## Exercise goal
Copy the first line of the material below and every later line through the line containing "Zr 7.103 2.47 30.378", without any other output.

## Information provided
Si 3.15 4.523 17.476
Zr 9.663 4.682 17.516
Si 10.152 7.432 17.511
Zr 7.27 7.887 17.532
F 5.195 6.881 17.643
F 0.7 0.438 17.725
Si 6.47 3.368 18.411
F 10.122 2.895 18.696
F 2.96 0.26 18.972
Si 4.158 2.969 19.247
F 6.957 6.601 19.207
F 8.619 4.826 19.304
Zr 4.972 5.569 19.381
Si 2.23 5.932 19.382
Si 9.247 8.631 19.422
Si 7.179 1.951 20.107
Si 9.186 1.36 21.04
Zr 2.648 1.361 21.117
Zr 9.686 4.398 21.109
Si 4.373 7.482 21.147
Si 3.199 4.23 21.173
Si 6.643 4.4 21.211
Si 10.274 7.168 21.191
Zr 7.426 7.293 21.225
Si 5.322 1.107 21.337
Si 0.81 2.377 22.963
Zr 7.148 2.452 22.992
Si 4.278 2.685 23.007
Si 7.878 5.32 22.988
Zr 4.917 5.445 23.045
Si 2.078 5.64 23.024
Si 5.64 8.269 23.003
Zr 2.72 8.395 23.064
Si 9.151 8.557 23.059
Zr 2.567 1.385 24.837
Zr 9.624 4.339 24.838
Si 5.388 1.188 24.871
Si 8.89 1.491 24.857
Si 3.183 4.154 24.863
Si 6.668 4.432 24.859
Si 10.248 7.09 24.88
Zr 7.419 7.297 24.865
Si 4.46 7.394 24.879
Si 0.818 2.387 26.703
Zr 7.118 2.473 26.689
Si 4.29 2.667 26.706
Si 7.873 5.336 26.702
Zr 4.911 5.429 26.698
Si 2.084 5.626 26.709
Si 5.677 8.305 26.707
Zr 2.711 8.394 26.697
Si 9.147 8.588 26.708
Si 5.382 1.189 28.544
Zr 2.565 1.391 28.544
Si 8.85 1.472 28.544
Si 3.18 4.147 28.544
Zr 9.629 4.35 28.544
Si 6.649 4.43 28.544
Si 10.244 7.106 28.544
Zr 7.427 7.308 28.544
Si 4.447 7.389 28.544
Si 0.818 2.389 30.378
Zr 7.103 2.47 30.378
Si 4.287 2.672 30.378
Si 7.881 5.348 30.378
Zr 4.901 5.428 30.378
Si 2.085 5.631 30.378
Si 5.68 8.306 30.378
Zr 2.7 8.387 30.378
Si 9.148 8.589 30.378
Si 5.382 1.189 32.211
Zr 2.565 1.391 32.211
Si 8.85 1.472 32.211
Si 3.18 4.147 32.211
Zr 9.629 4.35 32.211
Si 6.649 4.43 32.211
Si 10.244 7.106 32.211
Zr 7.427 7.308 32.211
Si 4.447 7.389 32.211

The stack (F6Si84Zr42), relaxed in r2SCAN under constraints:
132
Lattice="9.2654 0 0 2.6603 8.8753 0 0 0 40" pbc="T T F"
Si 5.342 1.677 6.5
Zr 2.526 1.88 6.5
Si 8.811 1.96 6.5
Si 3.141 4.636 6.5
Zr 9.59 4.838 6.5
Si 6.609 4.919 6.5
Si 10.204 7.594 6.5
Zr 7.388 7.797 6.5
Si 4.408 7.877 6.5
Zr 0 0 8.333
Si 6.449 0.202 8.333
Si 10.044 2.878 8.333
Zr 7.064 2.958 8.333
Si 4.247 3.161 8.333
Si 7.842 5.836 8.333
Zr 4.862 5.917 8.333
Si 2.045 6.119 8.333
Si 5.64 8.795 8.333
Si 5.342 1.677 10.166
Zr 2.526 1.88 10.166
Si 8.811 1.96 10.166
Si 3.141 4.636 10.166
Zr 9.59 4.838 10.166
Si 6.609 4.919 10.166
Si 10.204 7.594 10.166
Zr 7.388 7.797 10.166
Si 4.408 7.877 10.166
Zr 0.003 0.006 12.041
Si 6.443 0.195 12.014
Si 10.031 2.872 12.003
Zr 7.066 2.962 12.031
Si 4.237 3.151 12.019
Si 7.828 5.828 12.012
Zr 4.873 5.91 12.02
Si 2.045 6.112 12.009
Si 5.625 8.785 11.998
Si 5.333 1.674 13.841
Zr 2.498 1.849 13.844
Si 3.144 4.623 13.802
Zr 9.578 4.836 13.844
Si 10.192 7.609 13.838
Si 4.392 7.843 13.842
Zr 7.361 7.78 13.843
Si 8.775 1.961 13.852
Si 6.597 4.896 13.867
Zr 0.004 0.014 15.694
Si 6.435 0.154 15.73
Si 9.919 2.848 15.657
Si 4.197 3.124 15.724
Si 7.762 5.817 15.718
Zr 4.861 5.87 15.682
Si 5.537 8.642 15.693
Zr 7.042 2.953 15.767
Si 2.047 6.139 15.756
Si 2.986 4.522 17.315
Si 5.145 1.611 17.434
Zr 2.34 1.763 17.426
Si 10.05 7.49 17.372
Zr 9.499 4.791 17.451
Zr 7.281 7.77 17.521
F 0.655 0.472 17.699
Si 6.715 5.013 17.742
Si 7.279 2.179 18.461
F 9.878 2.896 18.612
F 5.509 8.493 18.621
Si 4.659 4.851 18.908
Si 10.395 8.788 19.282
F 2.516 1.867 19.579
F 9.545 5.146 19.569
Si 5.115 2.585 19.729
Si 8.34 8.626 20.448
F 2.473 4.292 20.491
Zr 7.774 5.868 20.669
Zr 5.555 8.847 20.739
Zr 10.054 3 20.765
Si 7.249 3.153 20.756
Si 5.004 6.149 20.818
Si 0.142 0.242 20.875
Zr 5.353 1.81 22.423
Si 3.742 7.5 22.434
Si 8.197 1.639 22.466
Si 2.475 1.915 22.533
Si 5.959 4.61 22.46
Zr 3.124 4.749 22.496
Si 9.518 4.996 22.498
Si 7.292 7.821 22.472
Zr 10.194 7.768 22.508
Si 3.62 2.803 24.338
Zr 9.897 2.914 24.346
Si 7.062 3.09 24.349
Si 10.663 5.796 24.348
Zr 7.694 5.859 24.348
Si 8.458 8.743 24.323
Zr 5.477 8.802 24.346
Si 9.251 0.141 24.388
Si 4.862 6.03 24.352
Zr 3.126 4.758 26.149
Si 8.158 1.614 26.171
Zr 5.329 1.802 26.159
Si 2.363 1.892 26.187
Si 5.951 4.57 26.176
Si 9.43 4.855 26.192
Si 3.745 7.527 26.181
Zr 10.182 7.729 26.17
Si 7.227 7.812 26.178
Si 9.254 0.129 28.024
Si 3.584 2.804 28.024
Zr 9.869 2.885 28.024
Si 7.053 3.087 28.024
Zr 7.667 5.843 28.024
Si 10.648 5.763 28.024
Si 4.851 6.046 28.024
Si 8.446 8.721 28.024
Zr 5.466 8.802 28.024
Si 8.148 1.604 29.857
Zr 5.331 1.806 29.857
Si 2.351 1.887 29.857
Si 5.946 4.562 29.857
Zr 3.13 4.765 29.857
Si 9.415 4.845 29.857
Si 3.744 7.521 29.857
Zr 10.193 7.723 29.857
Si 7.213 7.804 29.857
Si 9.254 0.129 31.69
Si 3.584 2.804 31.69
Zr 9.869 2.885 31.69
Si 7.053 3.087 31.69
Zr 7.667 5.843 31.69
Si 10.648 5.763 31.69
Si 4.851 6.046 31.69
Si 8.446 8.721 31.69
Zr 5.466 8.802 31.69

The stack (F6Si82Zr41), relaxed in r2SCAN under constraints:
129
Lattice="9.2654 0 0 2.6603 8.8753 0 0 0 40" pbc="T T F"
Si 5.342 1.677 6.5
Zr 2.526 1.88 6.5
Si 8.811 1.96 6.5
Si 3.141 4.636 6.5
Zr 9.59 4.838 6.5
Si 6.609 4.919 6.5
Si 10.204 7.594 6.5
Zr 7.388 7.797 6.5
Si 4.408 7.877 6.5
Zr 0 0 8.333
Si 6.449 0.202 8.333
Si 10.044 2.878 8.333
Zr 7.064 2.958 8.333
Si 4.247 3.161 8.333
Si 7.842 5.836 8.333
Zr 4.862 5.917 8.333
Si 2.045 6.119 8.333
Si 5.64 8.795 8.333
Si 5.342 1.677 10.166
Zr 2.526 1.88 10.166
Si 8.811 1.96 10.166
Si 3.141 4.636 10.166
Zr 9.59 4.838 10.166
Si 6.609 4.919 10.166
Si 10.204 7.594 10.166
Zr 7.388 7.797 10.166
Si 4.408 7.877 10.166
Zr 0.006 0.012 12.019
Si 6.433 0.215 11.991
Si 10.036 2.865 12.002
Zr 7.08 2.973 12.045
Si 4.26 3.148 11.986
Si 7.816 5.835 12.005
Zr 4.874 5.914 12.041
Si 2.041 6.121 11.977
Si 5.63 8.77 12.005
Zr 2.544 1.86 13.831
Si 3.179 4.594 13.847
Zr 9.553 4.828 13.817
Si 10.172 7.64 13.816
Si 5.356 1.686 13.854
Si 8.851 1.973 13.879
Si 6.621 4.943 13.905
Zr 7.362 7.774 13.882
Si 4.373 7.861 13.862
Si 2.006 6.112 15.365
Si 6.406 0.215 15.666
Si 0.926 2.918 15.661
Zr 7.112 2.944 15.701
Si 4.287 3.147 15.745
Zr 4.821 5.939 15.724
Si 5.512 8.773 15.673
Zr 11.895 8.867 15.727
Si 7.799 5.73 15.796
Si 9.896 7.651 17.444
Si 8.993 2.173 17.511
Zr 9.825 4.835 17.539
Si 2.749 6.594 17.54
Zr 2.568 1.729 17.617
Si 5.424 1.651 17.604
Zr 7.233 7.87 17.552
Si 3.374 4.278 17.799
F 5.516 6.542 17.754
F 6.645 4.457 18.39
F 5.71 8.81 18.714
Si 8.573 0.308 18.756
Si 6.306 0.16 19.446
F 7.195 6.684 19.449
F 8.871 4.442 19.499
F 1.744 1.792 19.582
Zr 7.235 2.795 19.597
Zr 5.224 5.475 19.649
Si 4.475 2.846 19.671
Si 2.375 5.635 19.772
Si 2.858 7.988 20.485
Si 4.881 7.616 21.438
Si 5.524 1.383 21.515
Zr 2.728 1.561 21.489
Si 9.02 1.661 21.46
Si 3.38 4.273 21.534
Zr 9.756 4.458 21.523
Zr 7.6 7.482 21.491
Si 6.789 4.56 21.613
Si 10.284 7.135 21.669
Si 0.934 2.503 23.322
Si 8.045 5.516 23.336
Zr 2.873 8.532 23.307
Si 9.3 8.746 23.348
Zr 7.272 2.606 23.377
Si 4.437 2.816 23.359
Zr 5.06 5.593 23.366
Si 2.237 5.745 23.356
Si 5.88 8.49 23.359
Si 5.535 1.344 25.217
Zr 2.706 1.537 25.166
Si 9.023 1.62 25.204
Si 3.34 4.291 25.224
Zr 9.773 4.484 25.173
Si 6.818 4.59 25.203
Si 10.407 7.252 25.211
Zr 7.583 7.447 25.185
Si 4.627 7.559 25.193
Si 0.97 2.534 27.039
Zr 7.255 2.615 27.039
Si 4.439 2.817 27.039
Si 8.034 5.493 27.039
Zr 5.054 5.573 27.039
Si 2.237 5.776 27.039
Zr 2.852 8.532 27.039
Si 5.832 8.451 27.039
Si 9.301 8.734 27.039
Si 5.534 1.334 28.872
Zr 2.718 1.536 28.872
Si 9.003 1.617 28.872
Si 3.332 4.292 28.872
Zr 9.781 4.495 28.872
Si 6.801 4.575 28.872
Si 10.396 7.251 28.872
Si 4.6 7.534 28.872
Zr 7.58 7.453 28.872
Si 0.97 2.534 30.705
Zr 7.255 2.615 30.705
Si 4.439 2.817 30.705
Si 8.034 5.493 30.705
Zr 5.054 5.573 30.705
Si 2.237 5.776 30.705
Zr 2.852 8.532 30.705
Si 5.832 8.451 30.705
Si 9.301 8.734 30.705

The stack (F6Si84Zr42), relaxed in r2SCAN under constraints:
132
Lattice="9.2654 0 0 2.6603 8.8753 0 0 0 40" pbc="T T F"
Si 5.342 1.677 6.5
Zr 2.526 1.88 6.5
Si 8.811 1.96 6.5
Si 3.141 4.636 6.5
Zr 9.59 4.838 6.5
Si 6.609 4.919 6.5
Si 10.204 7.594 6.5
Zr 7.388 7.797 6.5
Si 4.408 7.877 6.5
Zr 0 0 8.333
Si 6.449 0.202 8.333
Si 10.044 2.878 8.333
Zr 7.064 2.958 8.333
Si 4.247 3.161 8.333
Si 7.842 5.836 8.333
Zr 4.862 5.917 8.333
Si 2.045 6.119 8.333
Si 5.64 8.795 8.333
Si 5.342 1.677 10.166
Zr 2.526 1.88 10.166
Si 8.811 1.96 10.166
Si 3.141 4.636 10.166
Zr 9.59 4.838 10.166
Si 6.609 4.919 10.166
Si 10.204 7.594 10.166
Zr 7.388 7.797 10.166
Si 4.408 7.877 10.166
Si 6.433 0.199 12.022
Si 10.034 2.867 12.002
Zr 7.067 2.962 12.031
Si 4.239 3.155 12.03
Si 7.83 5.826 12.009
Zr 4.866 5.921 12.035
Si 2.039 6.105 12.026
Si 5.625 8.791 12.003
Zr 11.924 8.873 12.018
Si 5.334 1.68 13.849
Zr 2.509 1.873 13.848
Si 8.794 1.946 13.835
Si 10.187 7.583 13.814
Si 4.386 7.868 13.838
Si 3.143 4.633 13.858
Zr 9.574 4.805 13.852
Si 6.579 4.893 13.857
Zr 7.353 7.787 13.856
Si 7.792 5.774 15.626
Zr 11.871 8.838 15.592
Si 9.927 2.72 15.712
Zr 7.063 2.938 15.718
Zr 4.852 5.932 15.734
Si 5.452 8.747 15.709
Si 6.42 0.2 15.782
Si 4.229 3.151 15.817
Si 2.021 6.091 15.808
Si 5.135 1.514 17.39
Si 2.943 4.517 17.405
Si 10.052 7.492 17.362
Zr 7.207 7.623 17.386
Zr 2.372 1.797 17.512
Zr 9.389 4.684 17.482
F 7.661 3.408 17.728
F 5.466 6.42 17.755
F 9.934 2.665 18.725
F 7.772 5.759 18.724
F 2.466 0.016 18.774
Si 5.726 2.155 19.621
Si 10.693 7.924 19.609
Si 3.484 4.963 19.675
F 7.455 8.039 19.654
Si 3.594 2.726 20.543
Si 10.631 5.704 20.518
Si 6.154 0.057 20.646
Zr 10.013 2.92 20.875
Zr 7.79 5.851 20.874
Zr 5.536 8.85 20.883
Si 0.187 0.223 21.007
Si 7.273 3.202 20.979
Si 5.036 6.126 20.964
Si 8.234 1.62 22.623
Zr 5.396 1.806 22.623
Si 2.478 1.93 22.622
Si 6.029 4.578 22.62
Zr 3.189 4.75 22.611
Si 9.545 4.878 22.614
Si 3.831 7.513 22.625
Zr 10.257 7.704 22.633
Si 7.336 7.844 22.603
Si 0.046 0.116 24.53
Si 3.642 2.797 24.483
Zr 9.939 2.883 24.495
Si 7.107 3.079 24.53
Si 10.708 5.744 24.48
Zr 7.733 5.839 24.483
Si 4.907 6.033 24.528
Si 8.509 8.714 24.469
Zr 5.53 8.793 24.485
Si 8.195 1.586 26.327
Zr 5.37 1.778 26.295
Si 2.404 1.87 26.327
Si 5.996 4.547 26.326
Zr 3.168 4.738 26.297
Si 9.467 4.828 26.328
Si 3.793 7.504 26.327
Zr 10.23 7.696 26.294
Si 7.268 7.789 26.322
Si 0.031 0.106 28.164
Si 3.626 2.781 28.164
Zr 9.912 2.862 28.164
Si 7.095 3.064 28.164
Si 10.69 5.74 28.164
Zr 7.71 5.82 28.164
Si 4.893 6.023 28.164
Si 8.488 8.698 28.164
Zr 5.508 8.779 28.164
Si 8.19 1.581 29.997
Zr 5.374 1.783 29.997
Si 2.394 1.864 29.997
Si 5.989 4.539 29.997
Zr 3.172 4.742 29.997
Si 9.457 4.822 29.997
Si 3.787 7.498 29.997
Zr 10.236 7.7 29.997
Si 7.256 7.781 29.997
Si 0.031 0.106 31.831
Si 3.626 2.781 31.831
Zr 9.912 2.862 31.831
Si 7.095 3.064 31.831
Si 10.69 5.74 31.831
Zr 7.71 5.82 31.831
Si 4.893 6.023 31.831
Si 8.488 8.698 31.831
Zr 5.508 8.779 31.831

## Problem solution
Si 3.15 4.523 17.476
Zr 9.663 4.682 17.516
Si 10.152 7.432 17.511
Zr 7.27 7.887 17.532
F 5.195 6.881 17.643
F 0.7 0.438 17.725
Si 6.47 3.368 18.411
F 10.122 2.895 18.696
F 2.96 0.26 18.972
Si 4.158 2.969 19.247
F 6.957 6.601 19.207
F 8.619 4.826 19.304
Zr 4.972 5.569 19.381
Si 2.23 5.932 19.382
Si 9.247 8.631 19.422
Si 7.179 1.951 20.107
Si 9.186 1.36 21.04
Zr 2.648 1.361 21.117
Zr 9.686 4.398 21.109
Si 4.373 7.482 21.147
Si 3.199 4.23 21.173
Si 6.643 4.4 21.211
Si 10.274 7.168 21.191
Zr 7.426 7.293 21.225
Si 5.322 1.107 21.337
Si 0.81 2.377 22.963
Zr 7.148 2.452 22.992
Si 4.278 2.685 23.007
Si 7.878 5.32 22.988
Zr 4.917 5.445 23.045
Si 2.078 5.64 23.024
Si 5.64 8.269 23.003
Zr 2.72 8.395 23.064
Si 9.151 8.557 23.059
Zr 2.567 1.385 24.837
Zr 9.624 4.339 24.838
Si 5.388 1.188 24.871
Si 8.89 1.491 24.857
Si 3.183 4.154 24.863
Si 6.668 4.432 24.859
Si 10.248 7.09 24.88
Zr 7.419 7.297 24.865
Si 4.46 7.394 24.879
Si 0.818 2.387 26.703
Zr 7.118 2.473 26.689
Si 4.29 2.667 26.706
Si 7.873 5.336 26.702
Zr 4.911 5.429 26.698
Si 2.084 5.626 26.709
Si 5.677 8.305 26.707
Zr 2.711 8.394 26.697
Si 9.147 8.588 26.708
Si 5.382 1.189 28.544
Zr 2.565 1.391 28.544
Si 8.85 1.472 28.544
Si 3.18 4.147 28.544
Zr 9.629 4.35 28.544
Si 6.649 4.43 28.544
Si 10.244 7.106 28.544
Zr 7.427 7.308 28.544
Si 4.447 7.389 28.544
Si 0.818 2.389 30.378
Zr 7.103 2.47 30.378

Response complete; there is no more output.